### [Task prompt]
Would you set down every line of the data below exactly as it reads?

### [Dataset content]
Relaxed structures: Pnma HfSi(210) on Pca21 ZrO2(100)

1 cell of HfSi(210) on 2 of ZrO2(100), with [001] along [001]; the film is strained by −0.5% and −2.5% in the plane and +0.8% along its normal. The learned potential PET-MAD placed the film on the substrate, for up to three pairs of terminations. DFT then relaxed up to 6 Å on each side of the interface, with the rest of the substrate held and the rest of the film rigid, and the same atoms of each slab alone.

The interface (20 Hf, 56 O, 20 Si and 28 Zr atoms), relaxed in r2SCAN+rVV10:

### [Answer]
Relaxed structures: Pnma HfSi(210) on Pca21 ZrO2(100)

1 cell of HfSi(210) on 2 of ZrO2(100), with [001] along [001]; the film is strained by −0.5% and −2.5% in the plane and +0.8% along its normal. The learned potential PET-MAD placed the film on the substrate, for up to three pairs of terminations. DFT then relaxed up to 6 Å on each side of the interface, with the rest of the substrate held and the rest of the film rigid, and the same atoms of each slab alone.

The interface (20 Hf, 56 O, 20 Si and 28 Zr atoms), relaxed in r2SCAN+rVV10:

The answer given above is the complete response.